• [EXERCISE DIRECTIONS]
Which lines to output? The line containing "O jump [Å] |" and every line after it in the data below, each copied exactly.

• [DATA SHOWN]
Computed values

| compound | space group | system | method | remark | minimum O-Pt distance [Å] | d(O–nearest ideal Pt site) [Å] | site-to-site distance d for the O jump [Å] |
|---|---|---|---|---|---|---|---|
| Pt (platinum) | Fm-3m | diffusion of interstitial O, at the highest saddle for diffusion in three dimensions, O next to 4 Pt | DFT-r2SCAN | run without spin, though r2SCAN would give the crystal moments | 1.96 | 1.57 | 1.97 |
Simulation summary

compound	symmetry	case	method	average nearest-neighbor distance [Å]	slab thickness between the outermost nuclei [Å]	minimum atomic pair distance r_min [Å]
TiAgGe	P-62m, no. 189	(10-10) facet, 5.8 Å thick film	GGA-PBE	2.620	4.058	2.602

DFT results

We ran PBE on CuZn3O4 (No. 8) and found that its Cu-site bond length averaged over the 4 nearest neighbours is 2.000 angstrom.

• [RESPONSE BOX]
| compound | space group | system | method | remark | minimum O-Pt distance [Å] | d(O–nearest ideal Pt site) [Å] | site-to-site distance d for the O jump [Å] |
|---|---|---|---|---|---|---|---|
| Pt (platinum) | Fm-3m | diffusion of interstitial O, at the highest saddle for diffusion in three dimensions, O next to 4 Pt | DFT-r2SCAN | run without spin, though r2SCAN would give the crystal moments | 1.96 | 1.57 | 1.97 |
Simulation summary

compound	symmetry	case	method	average nearest-neighbor distance [Å]	slab thickness between the outermost nuclei [Å]	minimum atomic pair distance r_min [Å]
TiAgGe	P-62m, no. 189	(10-10) facet, 5.8 Å thick film	GGA-PBE	2.620	4.058	2.602

DFT results

We ran PBE on CuZn3O4 (No. 8) and found that its Cu-site bond length averaged over the 4 nearest neighbours is 2.000 angstrom.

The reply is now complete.